• _What the task requires_: Of the lines below, report only those that contain "band".

• _Material to process_:
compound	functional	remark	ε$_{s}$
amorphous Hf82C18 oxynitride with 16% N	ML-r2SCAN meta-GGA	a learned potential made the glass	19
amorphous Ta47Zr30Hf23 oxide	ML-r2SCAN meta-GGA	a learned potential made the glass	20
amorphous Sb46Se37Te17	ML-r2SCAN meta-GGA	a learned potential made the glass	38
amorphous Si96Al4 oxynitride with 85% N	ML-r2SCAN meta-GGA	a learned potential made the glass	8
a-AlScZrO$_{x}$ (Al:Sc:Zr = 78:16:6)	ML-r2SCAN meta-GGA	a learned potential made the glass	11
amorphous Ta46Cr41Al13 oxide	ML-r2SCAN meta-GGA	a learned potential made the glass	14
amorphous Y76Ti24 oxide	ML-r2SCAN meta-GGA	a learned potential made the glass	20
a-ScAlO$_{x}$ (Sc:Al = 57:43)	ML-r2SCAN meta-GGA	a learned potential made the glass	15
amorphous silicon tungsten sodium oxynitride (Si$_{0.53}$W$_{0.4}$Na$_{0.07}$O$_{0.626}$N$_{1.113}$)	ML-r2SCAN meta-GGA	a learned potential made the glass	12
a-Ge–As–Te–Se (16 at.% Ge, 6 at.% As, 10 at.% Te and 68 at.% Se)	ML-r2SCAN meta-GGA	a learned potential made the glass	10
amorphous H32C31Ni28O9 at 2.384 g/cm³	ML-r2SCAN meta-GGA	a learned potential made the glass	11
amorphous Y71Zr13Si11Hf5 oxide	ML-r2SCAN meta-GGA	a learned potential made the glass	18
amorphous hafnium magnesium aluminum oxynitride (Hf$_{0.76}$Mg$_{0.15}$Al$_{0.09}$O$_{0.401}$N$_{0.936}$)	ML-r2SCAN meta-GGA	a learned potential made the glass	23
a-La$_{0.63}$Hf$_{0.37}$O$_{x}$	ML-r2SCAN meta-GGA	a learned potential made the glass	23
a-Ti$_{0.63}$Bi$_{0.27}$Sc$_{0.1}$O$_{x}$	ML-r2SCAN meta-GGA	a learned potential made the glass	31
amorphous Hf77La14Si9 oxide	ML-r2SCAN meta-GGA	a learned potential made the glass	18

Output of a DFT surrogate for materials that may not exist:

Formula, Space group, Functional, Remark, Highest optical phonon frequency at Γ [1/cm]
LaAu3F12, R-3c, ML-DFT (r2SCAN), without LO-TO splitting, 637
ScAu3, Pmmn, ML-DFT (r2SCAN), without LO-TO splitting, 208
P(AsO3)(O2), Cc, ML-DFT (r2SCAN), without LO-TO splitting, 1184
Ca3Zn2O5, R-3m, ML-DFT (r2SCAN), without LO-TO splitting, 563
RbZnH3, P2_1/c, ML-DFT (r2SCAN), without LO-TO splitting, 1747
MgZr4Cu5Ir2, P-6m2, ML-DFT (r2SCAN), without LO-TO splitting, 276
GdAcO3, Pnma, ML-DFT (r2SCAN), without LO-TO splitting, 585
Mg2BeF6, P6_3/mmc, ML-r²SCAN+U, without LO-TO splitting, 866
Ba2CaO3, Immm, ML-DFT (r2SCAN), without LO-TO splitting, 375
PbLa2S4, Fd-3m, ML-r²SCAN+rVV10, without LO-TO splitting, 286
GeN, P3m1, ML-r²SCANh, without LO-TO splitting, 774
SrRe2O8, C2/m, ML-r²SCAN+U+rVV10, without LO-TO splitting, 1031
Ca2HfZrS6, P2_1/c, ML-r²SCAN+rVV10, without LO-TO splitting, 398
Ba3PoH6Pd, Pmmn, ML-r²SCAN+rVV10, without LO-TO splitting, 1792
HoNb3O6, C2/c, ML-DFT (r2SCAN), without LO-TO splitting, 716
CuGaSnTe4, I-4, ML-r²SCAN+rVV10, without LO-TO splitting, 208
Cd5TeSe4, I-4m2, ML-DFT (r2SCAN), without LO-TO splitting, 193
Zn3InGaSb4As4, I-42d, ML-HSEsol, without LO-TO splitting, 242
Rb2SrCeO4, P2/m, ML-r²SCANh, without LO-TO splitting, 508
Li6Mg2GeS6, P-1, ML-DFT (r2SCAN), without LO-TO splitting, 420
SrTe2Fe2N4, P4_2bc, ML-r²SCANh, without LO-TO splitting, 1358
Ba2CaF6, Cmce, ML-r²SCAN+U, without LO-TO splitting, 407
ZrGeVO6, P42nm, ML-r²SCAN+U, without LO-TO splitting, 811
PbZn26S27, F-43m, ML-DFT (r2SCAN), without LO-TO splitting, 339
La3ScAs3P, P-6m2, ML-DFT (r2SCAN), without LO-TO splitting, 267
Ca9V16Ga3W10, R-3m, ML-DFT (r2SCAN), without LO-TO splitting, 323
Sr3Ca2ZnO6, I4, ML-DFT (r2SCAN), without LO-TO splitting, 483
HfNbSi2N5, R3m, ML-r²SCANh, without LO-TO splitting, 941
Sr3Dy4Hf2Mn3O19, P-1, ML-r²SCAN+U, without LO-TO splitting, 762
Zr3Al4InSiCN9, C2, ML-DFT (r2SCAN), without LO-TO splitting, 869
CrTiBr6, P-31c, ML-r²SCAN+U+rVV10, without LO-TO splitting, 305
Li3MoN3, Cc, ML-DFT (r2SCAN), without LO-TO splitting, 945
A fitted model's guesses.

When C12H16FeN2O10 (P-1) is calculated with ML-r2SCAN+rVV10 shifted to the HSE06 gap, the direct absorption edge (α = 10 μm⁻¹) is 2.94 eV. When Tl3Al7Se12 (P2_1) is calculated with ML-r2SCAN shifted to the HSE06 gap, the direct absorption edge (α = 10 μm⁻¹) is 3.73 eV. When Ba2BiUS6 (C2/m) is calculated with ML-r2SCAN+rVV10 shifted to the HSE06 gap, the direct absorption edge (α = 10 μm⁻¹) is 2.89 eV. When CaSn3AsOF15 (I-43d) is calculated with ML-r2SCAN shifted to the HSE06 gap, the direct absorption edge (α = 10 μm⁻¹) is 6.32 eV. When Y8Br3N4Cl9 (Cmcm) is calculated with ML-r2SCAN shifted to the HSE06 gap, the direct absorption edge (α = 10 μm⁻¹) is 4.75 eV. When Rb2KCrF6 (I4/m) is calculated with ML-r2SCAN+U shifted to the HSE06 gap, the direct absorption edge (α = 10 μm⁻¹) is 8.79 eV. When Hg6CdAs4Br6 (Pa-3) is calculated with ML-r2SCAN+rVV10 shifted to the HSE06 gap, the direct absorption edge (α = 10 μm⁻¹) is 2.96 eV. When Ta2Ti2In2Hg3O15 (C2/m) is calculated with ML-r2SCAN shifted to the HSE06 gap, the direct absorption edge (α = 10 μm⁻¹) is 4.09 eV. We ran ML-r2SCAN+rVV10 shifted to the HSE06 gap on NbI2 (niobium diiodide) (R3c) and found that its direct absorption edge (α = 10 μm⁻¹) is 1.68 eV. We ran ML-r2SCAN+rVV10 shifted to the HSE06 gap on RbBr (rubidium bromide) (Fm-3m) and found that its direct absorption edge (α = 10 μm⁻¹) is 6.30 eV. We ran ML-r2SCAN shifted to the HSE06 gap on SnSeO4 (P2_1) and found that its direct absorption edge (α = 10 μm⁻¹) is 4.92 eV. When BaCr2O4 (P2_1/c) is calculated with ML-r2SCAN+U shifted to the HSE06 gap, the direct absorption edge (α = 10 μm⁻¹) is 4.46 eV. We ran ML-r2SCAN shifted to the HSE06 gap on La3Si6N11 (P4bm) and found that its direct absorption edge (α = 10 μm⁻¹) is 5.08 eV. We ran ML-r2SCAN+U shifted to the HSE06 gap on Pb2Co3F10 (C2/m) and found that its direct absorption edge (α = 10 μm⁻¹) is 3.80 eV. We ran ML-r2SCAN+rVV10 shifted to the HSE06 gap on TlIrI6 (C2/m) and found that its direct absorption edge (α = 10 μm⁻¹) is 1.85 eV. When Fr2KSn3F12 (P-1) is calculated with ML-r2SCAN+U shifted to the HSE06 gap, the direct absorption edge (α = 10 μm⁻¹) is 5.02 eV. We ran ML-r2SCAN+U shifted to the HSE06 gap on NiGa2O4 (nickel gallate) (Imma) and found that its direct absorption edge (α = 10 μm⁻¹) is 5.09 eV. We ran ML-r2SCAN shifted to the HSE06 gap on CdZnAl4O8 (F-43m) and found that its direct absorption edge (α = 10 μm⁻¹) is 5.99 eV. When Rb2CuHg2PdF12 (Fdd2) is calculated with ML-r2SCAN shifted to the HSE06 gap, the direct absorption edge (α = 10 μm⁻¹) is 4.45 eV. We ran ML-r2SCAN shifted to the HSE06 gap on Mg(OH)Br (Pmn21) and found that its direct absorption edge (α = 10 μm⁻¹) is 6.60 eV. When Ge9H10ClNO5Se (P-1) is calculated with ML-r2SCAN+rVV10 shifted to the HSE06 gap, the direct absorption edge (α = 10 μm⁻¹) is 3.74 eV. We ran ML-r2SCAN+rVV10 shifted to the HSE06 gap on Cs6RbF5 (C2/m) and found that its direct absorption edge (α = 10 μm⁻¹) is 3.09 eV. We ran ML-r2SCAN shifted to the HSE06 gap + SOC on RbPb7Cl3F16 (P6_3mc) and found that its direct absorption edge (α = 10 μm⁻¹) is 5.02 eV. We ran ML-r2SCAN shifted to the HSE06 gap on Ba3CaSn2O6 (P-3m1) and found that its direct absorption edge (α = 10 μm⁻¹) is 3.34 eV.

---

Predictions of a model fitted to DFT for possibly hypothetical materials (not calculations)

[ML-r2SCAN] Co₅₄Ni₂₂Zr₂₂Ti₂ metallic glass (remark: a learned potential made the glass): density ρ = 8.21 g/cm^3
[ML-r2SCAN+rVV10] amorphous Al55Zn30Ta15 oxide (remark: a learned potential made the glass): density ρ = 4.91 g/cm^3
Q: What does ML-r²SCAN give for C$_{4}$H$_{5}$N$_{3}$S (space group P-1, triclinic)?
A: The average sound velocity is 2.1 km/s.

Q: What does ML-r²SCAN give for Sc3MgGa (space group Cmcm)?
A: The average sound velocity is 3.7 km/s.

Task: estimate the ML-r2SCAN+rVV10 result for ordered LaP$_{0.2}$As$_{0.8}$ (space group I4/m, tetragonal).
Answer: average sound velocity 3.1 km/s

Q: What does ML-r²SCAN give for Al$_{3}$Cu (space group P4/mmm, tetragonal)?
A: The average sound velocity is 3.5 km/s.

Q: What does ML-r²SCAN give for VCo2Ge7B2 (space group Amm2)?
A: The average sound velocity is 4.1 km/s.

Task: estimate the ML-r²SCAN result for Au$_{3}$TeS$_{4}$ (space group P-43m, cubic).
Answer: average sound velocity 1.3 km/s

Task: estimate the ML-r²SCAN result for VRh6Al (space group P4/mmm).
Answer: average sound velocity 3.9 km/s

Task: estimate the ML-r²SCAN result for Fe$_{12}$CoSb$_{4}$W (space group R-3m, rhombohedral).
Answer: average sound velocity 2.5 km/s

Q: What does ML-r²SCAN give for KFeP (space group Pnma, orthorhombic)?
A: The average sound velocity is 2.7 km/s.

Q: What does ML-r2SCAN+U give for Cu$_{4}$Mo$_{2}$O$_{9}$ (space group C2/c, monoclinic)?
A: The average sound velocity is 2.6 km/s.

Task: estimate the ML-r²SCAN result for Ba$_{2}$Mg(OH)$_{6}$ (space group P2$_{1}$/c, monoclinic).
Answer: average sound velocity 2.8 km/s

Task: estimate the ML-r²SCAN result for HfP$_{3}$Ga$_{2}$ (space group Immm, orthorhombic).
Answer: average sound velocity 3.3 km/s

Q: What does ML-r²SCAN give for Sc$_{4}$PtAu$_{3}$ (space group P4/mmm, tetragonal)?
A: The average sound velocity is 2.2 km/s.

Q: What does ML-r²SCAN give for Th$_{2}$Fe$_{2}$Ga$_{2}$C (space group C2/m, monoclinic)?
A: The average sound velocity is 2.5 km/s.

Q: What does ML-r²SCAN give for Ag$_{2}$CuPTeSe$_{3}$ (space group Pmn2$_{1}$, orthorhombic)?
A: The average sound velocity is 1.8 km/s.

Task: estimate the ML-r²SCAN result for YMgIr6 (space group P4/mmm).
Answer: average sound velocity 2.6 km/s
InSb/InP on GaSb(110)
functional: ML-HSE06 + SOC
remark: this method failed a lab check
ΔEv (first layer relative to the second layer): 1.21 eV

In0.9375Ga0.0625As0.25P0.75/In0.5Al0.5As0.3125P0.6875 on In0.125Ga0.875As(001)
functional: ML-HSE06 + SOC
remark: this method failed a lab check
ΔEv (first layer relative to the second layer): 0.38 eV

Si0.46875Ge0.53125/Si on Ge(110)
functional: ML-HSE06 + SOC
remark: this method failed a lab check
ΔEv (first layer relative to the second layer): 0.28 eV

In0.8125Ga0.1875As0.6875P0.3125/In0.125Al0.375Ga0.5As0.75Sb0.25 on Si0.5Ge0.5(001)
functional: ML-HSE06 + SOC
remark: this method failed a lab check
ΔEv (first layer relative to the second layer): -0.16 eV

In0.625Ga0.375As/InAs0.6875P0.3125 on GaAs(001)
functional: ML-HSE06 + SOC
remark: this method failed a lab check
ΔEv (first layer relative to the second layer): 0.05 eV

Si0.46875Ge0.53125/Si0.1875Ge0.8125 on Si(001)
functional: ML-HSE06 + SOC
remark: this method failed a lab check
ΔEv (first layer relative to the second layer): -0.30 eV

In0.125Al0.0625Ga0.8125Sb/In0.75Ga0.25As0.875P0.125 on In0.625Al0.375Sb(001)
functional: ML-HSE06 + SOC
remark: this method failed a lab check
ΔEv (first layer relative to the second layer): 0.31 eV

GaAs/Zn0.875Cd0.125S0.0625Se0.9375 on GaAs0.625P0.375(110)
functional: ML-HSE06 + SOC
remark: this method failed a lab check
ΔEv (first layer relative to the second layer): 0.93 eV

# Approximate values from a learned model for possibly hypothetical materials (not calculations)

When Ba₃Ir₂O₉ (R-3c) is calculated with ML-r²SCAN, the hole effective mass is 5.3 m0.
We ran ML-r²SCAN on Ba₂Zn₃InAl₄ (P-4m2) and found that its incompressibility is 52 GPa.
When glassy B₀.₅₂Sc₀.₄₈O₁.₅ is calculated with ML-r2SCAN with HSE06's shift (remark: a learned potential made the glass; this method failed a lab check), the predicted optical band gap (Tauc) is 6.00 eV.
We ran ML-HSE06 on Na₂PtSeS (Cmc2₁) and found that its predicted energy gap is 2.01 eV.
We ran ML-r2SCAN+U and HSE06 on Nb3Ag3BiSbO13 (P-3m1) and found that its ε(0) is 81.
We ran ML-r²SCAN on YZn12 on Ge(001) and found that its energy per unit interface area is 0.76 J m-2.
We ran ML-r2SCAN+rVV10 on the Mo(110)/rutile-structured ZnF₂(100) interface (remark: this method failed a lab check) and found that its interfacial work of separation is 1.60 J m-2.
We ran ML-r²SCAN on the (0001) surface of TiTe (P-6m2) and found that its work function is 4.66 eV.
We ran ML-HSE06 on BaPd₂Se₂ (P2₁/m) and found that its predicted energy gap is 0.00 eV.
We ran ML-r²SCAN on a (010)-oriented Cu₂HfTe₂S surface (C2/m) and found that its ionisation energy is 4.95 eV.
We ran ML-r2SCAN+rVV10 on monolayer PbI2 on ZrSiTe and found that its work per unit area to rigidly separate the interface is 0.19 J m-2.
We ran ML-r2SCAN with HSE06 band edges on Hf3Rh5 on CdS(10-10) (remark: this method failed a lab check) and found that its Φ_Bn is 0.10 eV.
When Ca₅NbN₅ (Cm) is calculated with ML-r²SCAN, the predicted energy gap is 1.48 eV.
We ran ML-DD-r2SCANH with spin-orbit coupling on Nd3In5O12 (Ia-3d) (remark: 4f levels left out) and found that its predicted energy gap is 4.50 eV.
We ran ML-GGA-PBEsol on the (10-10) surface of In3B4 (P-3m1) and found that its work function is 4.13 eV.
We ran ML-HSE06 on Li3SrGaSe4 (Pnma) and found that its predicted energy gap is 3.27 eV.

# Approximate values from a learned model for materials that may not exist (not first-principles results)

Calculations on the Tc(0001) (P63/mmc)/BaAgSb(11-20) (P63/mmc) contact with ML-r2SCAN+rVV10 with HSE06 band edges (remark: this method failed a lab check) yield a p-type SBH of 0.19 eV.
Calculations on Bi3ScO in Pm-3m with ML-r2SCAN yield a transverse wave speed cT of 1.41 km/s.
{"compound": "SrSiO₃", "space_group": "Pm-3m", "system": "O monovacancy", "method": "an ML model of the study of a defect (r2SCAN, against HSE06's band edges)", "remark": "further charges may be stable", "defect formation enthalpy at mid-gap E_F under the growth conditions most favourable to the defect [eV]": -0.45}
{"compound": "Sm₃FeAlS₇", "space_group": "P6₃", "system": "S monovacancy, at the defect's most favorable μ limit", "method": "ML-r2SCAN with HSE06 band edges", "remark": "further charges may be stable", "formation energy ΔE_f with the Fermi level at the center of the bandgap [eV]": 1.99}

• _Task response_:
When glassy B₀.₅₂Sc₀.₄₈O₁.₅ is calculated with ML-r2SCAN with HSE06's shift (remark: a learned potential made the glass; this method failed a lab check), the predicted optical band gap (Tauc) is 6.00 eV.
We ran ML-r2SCAN with HSE06 band edges on Hf3Rh5 on CdS(10-10) (remark: this method failed a lab check) and found that its Φ_Bn is 0.10 eV.
Calculations on the Tc(0001) (P63/mmc)/BaAgSb(11-20) (P63/mmc) contact with ML-r2SCAN+rVV10 with HSE06 band edges (remark: this method failed a lab check) yield a p-type SBH of 0.19 eV.
{"compound": "SrSiO₃", "space_group": "Pm-3m", "system": "O monovacancy", "method": "an ML model of the study of a defect (r2SCAN, against HSE06's band edges)", "remark": "further charges may be stable", "defect formation enthalpy at mid-gap E_F under the growth conditions most favourable to the defect [eV]": -0.45}
{"compound": "Sm₃FeAlS₇", "space_group": "P6₃", "system": "S monovacancy, at the defect's most favorable μ limit", "method": "ML-r2SCAN with HSE06 band edges", "remark": "further charges may be stable", "formation energy ΔE_f with the Fermi level at the center of the bandgap [eV]": 1.99}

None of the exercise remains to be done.